## Exercise
When you find the line with "density is least |" among the records below, reproduce it and each line after it exactly, ending with the line with "Sn–F | 0.13 |".

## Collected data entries
- - - - -
| --- | --- | --- | --- | --- |
| 0.15 | 9.92 | 11.3 | 27.9 | 30.4 |
| 0.20 | 3.37 | 3.85 | 16.8 | 19.5 |
| 0.25 | 1.62 | 1.76 | 7.79 | 9.93 |
| 0.30 | 1.21 | 1.24 | 3.35 | 4.51 |
| 0.35 | 1.21 | 1.21 | 1.51 | 2.07 |
| 0.40 | 1.33 | 1.34 | 0.779 | 1.05 |
| 0.45 | 1.53 | 1.59 | 0.501 | 0.636 |
| 0.50 | 1.81 | 1.94 | 0.423 | 0.505 |
| 0.55 | 2.19 | 2.44 | 0.46 | 0.532 |
| 0.60 | 2.7 | 3.15 | 0.601 | 0.695 |
| 0.65 | 3.4 | 4.17 | 0.891 | 1.06 |
| 0.70 | 4.3 | 5.6 | 1.42 | 1.75 |
| 0.75 | 5.39 | 7.48 | 2.33 | 3 |
| 0.80 | 6.7 | 9.75 | 3.79 | 5.18 |
| 0.85 | 10.2 | 13.8 | 5.84 | 8.56 |

The density of all electrons in planes through F–B–O and B–O–Sn, with contours a quarter of a decade apart. Atoms within 0.35 Å of a plane are labelled.

The electron localisation function, ELF, is near 1 where electrons pair, 0.5 in a uniform gas, and near 0 between closed shells. It was found from the smooth valence orbitals on a grid of 28×40×70 points, so it is only qualitative near a nucleus, and means nothing inside the cores. These are its values along the same lines.

| Share | B–O | B–F | Sn–O | Sn–F |
| --- | --- | --- | --- | --- |
| 0.25 | 0.44 | 0.33 | 0.07 | 0.04 |
| 0.30 | 0.67 | 0.54 | 0.15 | 0.11 |
| 0.35 | 0.81 | 0.71 | 0.23 | 0.19 |
| 0.40 | 0.87 | 0.80 | 0.24 | 0.22 |
| 0.45 | 0.89 | 0.84 | 0.19 | 0.19 |
| 0.50 | 0.90 | 0.85 | 0.19 | 0.17 |
| 0.55 | 0.89 | 0.85 | 0.34 | 0.26 |
| 0.60 | 0.88 | 0.84 | 0.58 | 0.47 |
| 0.65 | 0.85 | 0.81 | 0.78 | 0.70 |
| 0.70 | 0.79 | 0.76 | 0.85 | 0.80 |
| 0.75 | 0.70 | 0.69 | 0.86 | 0.82 |

| Pair | Mean ELF where the density is least |
| --- | --- |
| B–O | 0.73 |
| B–F | 0.63 |
| Sn–O | 0.21 |
| Sn–F | 0.13 |

Only the outer shell of B counts in this ELF, which raises it beside that element even where a bond is ionic. A high value there doesn't show covalent bonding.

Its maxima above 0.6 that lie over 0.45 Å from every nucleus mark bonding pairs, lone pairs, or the closed outer shell of an anion or a cation. One this close to a heavy atom can lie inside its core. In a void with almost no density the function is unreliable. Those over 0.5 Å beyond the nearest atom's covalent radius aren't listed. This is the highest beside each site.

| Nearest site | ELF | Fractional position | Distance (Å) | Next nearest | Its distance (Å) |
| --- | --- | --- | --- | --- | --- |
| O1 | 0.89 | 0.500 0.900 0.486 | 0.67 | B4 | 0.79 |
| O2 | 0.89 | 0.500 0.400 0.986 | 0.66 | B2 | 0.79 |
| B3 | 0.89 | 0.536 0.525 0.057 | 0.68 | O2 | 0.77 |
| F15 | 0.87 | 0.929 0.575 0.100 | 0.56 | B3 | 1.73 |
| F7 | 0.86 | 0.929 0.075 0.600 | 0.55 | B1 | 1.70 |
| F16 | 0.86 | 0.071 0.075 0.443 | 0.56 | B4 | 1.71 |
| F8 | 0.86 | 0.071 0.575 0.943 | 0.59 | B2 | 1.70 |
| F2 | 0.86 | 0.321 0.225 0.714 | 0.57 | B1 | 1.75 |
| F10 | 0.86 | 0.321 0.725 0.214 | 0.57 | B3 | 1.73 |
| F9 | 0.86 | 0.786 0.875 0.343 | 0.56 | B4 | 1.71 |
| F6 | 0.86 | 0.571 0.275 0.471 | 0.56 | B1 | 1.71 |
| F14 | 0.86 | 0.571 0.775 0.971 | 0.57 | B3 | 1.74 |
| F1 | 0.86 | 0.786 0.375 0.843 | 0.56 | B2 | 1.72 |
| F13 | 0.86 | 0.286 0.700 0.457 | 0.53 | B4 | 1.68 |
| F5 | 0.86 | 0.357 0.175 0.886 | 0.56 | B2 | 1.71 |
| F3 | 0.85 | 0.643 0.750 0.814 | 0.56 | F14 | 2.30 |
| F11 | 0.85 | 0.679 0.225 0.300 | 0.54 | Sn3 | 2.23 |
| F4 | 0.85 | 0.179 0.750 0.643 | 0.54 | Sn2 | 2.23 |
| F12 | 0.85 | 0.179 0.125 0.200 | 0.57 | Sn4 | 2.26 |
| Sn3 | 0.78 | 0.929 0.900 0.057 | 1.48 | F14 | 2.37 |
| Sn1 | 0.77 | 0.929 0.400 0.557 | 1.49 | F6 | 2.38 |
| Sn4 | 0.73 | 0.036 0.525 0.414 | 1.42 | F13 | 2.28 |
| Sn2 | 0.72 | 0.964 0.075 0.900 | 1.42 | F1 | 2.22 |

The electron localisation function of the valence electrons in planes through F–B–O and B–O–Sn. Atoms within 0.35 Å of a plane are labelled, and values inside their cores mean nothing. Any specks or ragged edges where the density is low are numerical noise.

VASP averages an electron's electrostatic energy in the smooth density over a small sphere round each nucleus. Between atoms of one element, a lower energy tends to bind the core electrons more tightly. It isn't a core level, which also feels exchange and correlation, and the true shape of the atom's own shells inside its sphere. So calculated core levels can split by more or less. These are VASP's values in eV, with the atoms in order of atomic number.

```
 average (electrostatic) potential at core
       1 -32.2584       2 -32.2069       3 -32.2555       4 -32.2305       5-122.0054
       6-121.9870       7-120.1619       8-120.3759       9-120.1023      10-120.1865
      11-120.2421      12-120.1979      13-120.4349      14-120.3635      15-120.1852
      16-120.1714      17-120.1091      18-120.3366      19-120.2113      20-120.2515
      21-120.5885      22-120.4226      23 -83.4299      24 -83.6427      25 -83.4264
      26 -83.6674
```

| Site | Energy at the core (eV) | Below the element's mean (eV) | Madelung potential of the Bader charges (V) | Of the nominal charges (V) |
| --- | --- | --- | --- | --- |
| Sn1 | -83.430 | -0.11 | -14.97 | -18.57 |
| Sn2 | -83.643 | +0.10 | -15.60 | -18.72 |
| Sn3 | -83.426 | -0.12 | -15.03 | -18.65 |
| Sn4 | -83.667 | +0.13 | -15.58 | -18.72 |
| B1 | -32.258 | +0.02 | -32.48 | -39.13 |
| B2 | -32.207 | -0.03 | -32.32 | -38.91 |
| B3 | -32.255 | +0.02 | -32.47 | -39.13 |
| B4 | -32.230 | -0.01 | -32.32 | -38.92 |
| O1 | -122.005 | +0.01 | +26.06 | +32.24 |
| O2 | -121.987 | -0.01 | +26.06 | +32.23 |
| F1 | -120.162 | -0.11 | +12.95 | +15.39 |
| F2 | -120.376 | +0.10 | +12.64 | +15.09 |
| F3 | -120.102 | -0.17 | +7.42 | +9.23 |
| F4 | -120.186 | -0.08 | +7.56 | +9.39 |
| F5 | -120.242 | -0.03 | +13.11 | +15.54 |
| F6 | -120.198 | -0.07 | +13.71 | +16.31 |
| F7 | -120.435 | +0.16 | +12.84 | +15.18 |
| F8 | -120.364 | +0.09 | +12.98 | +15.44 |
| F9 | -120.185 | -0.09 | +12.85 | +15.27 |
| F10 | -120.171 | -0.10 | +12.71 | +15.12 |
| F11 | -120.109 | -0.16 | +7.38 | +9.16 |
| F12 | -120.337 | +0.07 | +7.59 | +9.44 |
| F13 | -120.211 | -0.06 | +13.07 | +15.51 |
| F14 | -120.251 | -0.02 | +13.74 | +16.33 |
| F15 | -120.588 | +0.32 | +12.68 | +15.04 |
| F16 | -120.423 | +0.15 | +12.93 | +15.39 |

The Madelung potentials are Ewald sums over point charges at the other nuclei. A higher one binds electrons more tightly, but it leaves out the atom's own charge and the shapes of its neighbours, so it need not follow small shifts. Their energy, E = ½ Σ qV, is -12.75 eV per atom with the Bader charges and -18.64 with the nominal ones.
# The melt: density, structure, diffusion and viscosity: K2Rb2AgHgAs6S18, polymorph F1

The nominal charges in K2Rb2AgHgAs6S18 are K +1, Rb +1, Ag +1, Hg +1, As +5 and S -2.

Classical molecular dynamics of the melt in a learned interatomic potential, with diffusion from mean squared displacements and viscosity from the Green–Kubo relation. A melt has no memory of a polymorph, so this holds for the composition. The box holds 360 atoms for 82 ps, so the melt cannot part into two liquids or lose a gas as a real one might, and diffusion in so small a box is somewhat too slow. The nuclei are classical, and the potential has no explicit electrons.

A box of 360 atoms was melted at 1433 K and drawn out into a cube. Copies were run at 1.05, 1.2 and 1.35 times 980 K, from which a slab of polymorph F1 showed signs of melting beside its melt in the runs on the crystal. The melting point may lie well below that. Each settled for 12 ps and was measured for 20 ps at zero pressure, and then ran for 50 ps at its mean volume with a weak thermostat. The time step was 3 fs.

A run is left out if it swelled to over 2.5 times the volume of the crystal at rest, as when something boils off, or if its volume drifted steadily by over 6% from the first three tenths of the measured stretch to the last three. So is any run hotter than one that swelled.

| T (K) | Volume over the crystal's | Drift (%) | Kept |
| --- | --- | --- | --- |
| 1030 | 1.25 ± 0.01 | -0.9 | yes |
| 1180 | 1.29 ± 0.02 | 1.9 | yes |
| 1320 | 1.35 ± 0.03 | -2.2 | yes |

## Density and heat capacity

The enthalpy is measured from the crystal at rest, whose volume is 26.34 Å³ per atom. Errors are from five blocks, and are doubled, since a melt's blocks are correlated. The density is 1.66054 × 52.807/V, where 52.807 is the mean atomic mass.

| T set (K) | T found (K) | Enthalpy (meV/atom) | V (Å³/atom) | Density (g/cm³) |
| --- | --- | --- | --- | --- |
| 1030 | 1027 | 366.5 ± 3.8 | 32.84 ± 0.16 | 2.670 ± 0.013 |
| 1180 | 1181 | 427.4 ± 4.0 | 34.03 ± 0.47 | 2.577 ± 0.036 |
| 1320 | 1337 | 494.3 ± 11.9 | 35.47 ± 0.84 | 2.472 ± 0.059 |

A melt that is still settling, or boiling, shows a drift. These are successive tenths of each measured stretch, as the enthalpy and V.

| Tenth | 1030 K | 1180 K | 1320 K |
| --- | --- | --- | --- |
| 1 | 373.2, 33.07 | 431.6, 34.54 | 492.3, 34.72 |
| 2 | 370.2, 32.79 | 429.5, 34.07 | 492.7, 35.06 |
| 3 | 367.6, 32.91 | 418.1, 33.35 | 503.0, 36.04 |
| 4 | 371.8, 33.13 | 425.3, 33.54 | 497.1, 36.28 |
| 5 | 360.5, 33.11 | 427.8, 33.49 | 494.8, 36.42 |
| 6 | 363.8, 32.75 | 436.9, 33.78 | 505.7, 36.39 |
| 7 | 364.9, 32.82 | 421.7, 33.63 | 513.2, 36.23 |
| 8 | 367.3, 32.65 | 426.5, 34.37 | 500.0, 35.28 |
| 9 | 358.8, 32.90 | 425.4, 35.05 | 474.8, 34.14 |
| 10 | 366.5, 32.28 | 431.1, 34.46 | 469.6, 34.13 |

A straight line's slope is Σ (T − T̄) y / Σ (T − T̄)², with the temperatures found, and its error is from the points' errors or their scatter, whichever is larger. With y = ln V the expansion is 11.93/48051 = 248 ± 78 × 10⁻⁶/K, and with y the enthalpy the heat capacity is 19820/48051 = 0.4125 meV/K per atom, or 4.79 ± 0.47 k.

## Structure

g(r) is the density of one element's atoms at a distance r from another's, over their mean density. It was gathered in steps of 0.05 Å, and is printed in steps of 0.1 Å from the first that isn't empty.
- - - - -
## Response box
| Pair | Mean ELF where the density is least |
| --- | --- |
| B–O | 0.73 |
| B–F | 0.63 |
| Sn–O | 0.21 |
| Sn–F | 0.13 |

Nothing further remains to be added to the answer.